**Directions:** Reproduce exactly, from the data that follows, the line with "With DFT-PBEsol, we obtain for tetragonal", the line with "Within MACE-MPA-0 (machine-learned", and every line that lies between them.

**Working data:**
Calculated properties

Calculations on Ba2RuNbO6 (space group P4/mmm, no. 123) (at a pressure of 1.5 GPa) with optB88-vdW yield a net spin moment of 0.0 Bohr magnetons per atom.
Calculations on HfMn6Sn6 (space group P6/mmm, no. 191) (↑↓↑↓ spin stacking of (0001) planes) with GGA-PBEsol yield a net spin moment of 0.0 Bohr magnetons per atom.
With LDA, we obtain for MnFe7 (space group P2/m) a net spin moment of 2.0 Bohr magnetons per atom.
Calculations on Pb2FeTaO6 (space group Pmm2, no. 25) with optB86b-vdW+U (remark: not the ground state) yield a net spin moment of 0.5 Bohr magnetons per atom.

Computed values

DFT (PBEsol) predicts that the (101) surface of Cu2GeSe4 [I-42m] (4.8 Å thin film) has a work function Φ of 5.65 eV.

PBEsol+D3(BJ) gives the (010) surface of ordered In0.75Ga0.25N [Cm] (6.9 Å thin film) (remark: doubtful: it includes the strain energy of another functional's geometry) a surface energy per unit area of 1.79 J/m2.

r²SCAN+rVV10 gives CGeSn14 [F-43m] an enthalpy of formation of 0.23 eV/atom.

HSE06@PBE gives the (10-10) surface of Cd3MgO6Zn2 [P31m] (15.2 Å thin film) a computed band-gap energy of 2.09 eV.

DFT (PBEsol) predicts that the (010) surface of CoCuGeSi [Pmc21] (11.5 Å thin film) has a surface energy per unit area of 1.72 J/m2.

mBJ gives AlGaIn2O6 [Cm] a computed band-gap energy of 3.28 eV.

DFT (PBEsol) gives a substitutional germanium impurity at the indium site in InP (1/27 substitution) (remark: doubtful) an energy of substitution of 0.94 eV.

DFT (LDA) predicts that the (111) surface of Na2Te [Fm-3m] (12.3 Å thin film) has a VBM depth below vacuum of 4.32 eV.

When SrY4Se5 [C2/m] is calculated with PET-OMat-S (machine-learned potential), the volume is 25.2 Å³ per atom. When neutral Li at an interstitial site in RbIrPoO6 [P312, trigonal] (pure-element reservoirs, 27-atom supercell) is calculated with LDA (remark: doubtful: it includes the strain energy of another functional's geometry), the defect formation energy is -2.45 eV. We ran r2SCAN on a neutral Zn vacancy (3-fold site) in MgZn2WO6 [R3] (40-atom cell) and found that its net spin moment of the cell is 2 μB and its largest spin moment on one atom is 0.324 μB. When BaPdS6 [P-1, triclinic] is calculated with r2SCAN, the volume is 30.0 Å³ per atom.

Simulation summary

Calculations on trigonal CSc6Sn2 in P-3m1, no. 164 (on the lattice of Sc6Sn2O) with DFT-r2SCAN yield a ρ(300 K) of 67.4 μΩ-cm.
Calculations on tetragonal AgCaIn in I4/mmm, no. 139 with DFT-r2SCAN yield a ρ(300 K) of 16.0 μΩ-cm.
With DFT-r2SCAN, we obtain for cubic AlCuPdZr in F-43m, no. 216 (on the lattice of ZrIrPdAl) a ρ(300 K) of 47.1 μΩ-cm.
Calculations on cubic RhSnZn in F-43m, no. 216 (on the lattice of AgZnSn) with DFT-PBEsol yield a ρ(300 K) of 15.1 μΩ-cm.
With DFT-r2SCAN, we obtain for orthorhombic Au2Zn in Cmc21, no. 36 a ρ(300 K) of 10.7 μΩ-cm.
Calculations on tetragonal BLaRu2Si2 in P4/mmm, no. 123 with DFT-PBEsol yield a ρ(300 K) of 25.2 μΩ-cm.
With DFT-PBEsol, we obtain for hexagonal AlTi2 in P63/mmc, no. 194 a ρ(300 K) of 54.1 μΩ-cm.
With DFT-PBEsol, we obtain for tetragonal MgNb2Si2 in P4/mbm, no. 127 a ρ(300 K) of 30.6 μΩ-cm.
With DFT-PBEsol, we obtain for cubic CuHfInPt in F-43m, no. 216 a ρ(300 K) of 51.9 μΩ-cm.
Calculations on tetragonal ZnZr in P4/mmm, no. 123 with DFT-r2SCAN (remark: doubtful) yield a ρ(300 K) of 28.0 μΩ-cm.
Calculations on tetragonal AgCuPtZn in P4mm, no. 99 with DFT-r2SCAN yield a ρ(300 K) of 5.1 μΩ-cm.
With DFT-PBEsol, we obtain for trigonal CN5Nb4V2 in P3m1, no. 156 a ρ(300 K) of 23.9 μΩ-cm.
With DFT-PBEsol, we obtain for Ru3Ir in Pmm2 a ρ(300 K) of 6.9 μΩ-cm.
Calculations on tetragonal Au2InPd in I-4m2, no. 119 with DFT-PBEsol yield a ρ(300 K) of 9.4 μΩ-cm.
Calculations on tetragonal Al2CuNi3Ti2 in P-4m2, no. 115 with DFT-PBEsol yield a ρ(300 K) of 43.2 μΩ-cm.
With DFT-r2SCAN, we obtain for tetragonal GaZnZr4 in I422, no. 97 a ρ(300 K) of 55.2 μΩ-cm.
Computed values

Ca3SeC3 (space group P-6m2) (-1% biaxial strain in the (0001) plane) was studied in hybrid DFT (HSE06), where its lattice constant a equals 4.044 Å, its lattice constant c equals 9.271 Å, its density equals 2.976 g/cm³, its mean distance to the nearest neighbour equals 2.116 Å, its shortest distance from C to its first shell of neighbours equals 1.325 Å and its longest distance from C to its first shell of neighbours equals 1.325 Å.

Within MACE-MPA-0 (machine-learned potential), Sn7Se4Te3 (space group R3m) is found to have a shear modulus (Hill average) of 20.35 GPa, a Young's modulus (Hill average) of 52.64 GPa, an elastic constant C11 of 69.64 GPa, an elastic constant C12 of 25.08 GPa, an elastic constant C13 of 34.76 GPa and an elastic constant C33 of 54.36 GPa.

hybrid DFT (HSE06) gives a Si substitutional on Se in 2H-tungsten diselenide a nearest-neighbour Si–W distance, charge state 0 of 2.39 Å and a displacement of Si from the lattice site in charge state 0 of 0.29 Å.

**Your solution:**
With DFT-PBEsol, we obtain for tetragonal MgNb2Si2 in P4/mbm, no. 127 a ρ(300 K) of 30.6 μΩ-cm.
With DFT-PBEsol, we obtain for cubic CuHfInPt in F-43m, no. 216 a ρ(300 K) of 51.9 μΩ-cm.
Calculations on tetragonal ZnZr in P4/mmm, no. 123 with DFT-r2SCAN (remark: doubtful) yield a ρ(300 K) of 28.0 μΩ-cm.
Calculations on tetragonal AgCuPtZn in P4mm, no. 99 with DFT-r2SCAN yield a ρ(300 K) of 5.1 μΩ-cm.
With DFT-PBEsol, we obtain for trigonal CN5Nb4V2 in P3m1, no. 156 a ρ(300 K) of 23.9 μΩ-cm.
With DFT-PBEsol, we obtain for Ru3Ir in Pmm2 a ρ(300 K) of 6.9 μΩ-cm.
Calculations on tetragonal Au2InPd in I-4m2, no. 119 with DFT-PBEsol yield a ρ(300 K) of 9.4 μΩ-cm.
Calculations on tetragonal Al2CuNi3Ti2 in P-4m2, no. 115 with DFT-PBEsol yield a ρ(300 K) of 43.2 μΩ-cm.
With DFT-r2SCAN, we obtain for tetragonal GaZnZr4 in I422, no. 97 a ρ(300 K) of 55.2 μΩ-cm.
Computed values

Ca3SeC3 (space group P-6m2) (-1% biaxial strain in the (0001) plane) was studied in hybrid DFT (HSE06), where its lattice constant a equals 4.044 Å, its lattice constant c equals 9.271 Å, its density equals 2.976 g/cm³, its mean distance to the nearest neighbour equals 2.116 Å, its shortest distance from C to its first shell of neighbours equals 1.325 Å and its longest distance from C to its first shell of neighbours equals 1.325 Å.

Within MACE-MPA-0 (machine-learned potential), Sn7Se4Te3 (space group R3m) is found to have a shear modulus (Hill average) of 20.35 GPa, a Young's modulus (Hill average) of 52.64 GPa, an elastic constant C11 of 69.64 GPa, an elastic constant C12 of 25.08 GPa, an elastic constant C13 of 34.76 GPa and an elastic constant C33 of 54.36 GPa.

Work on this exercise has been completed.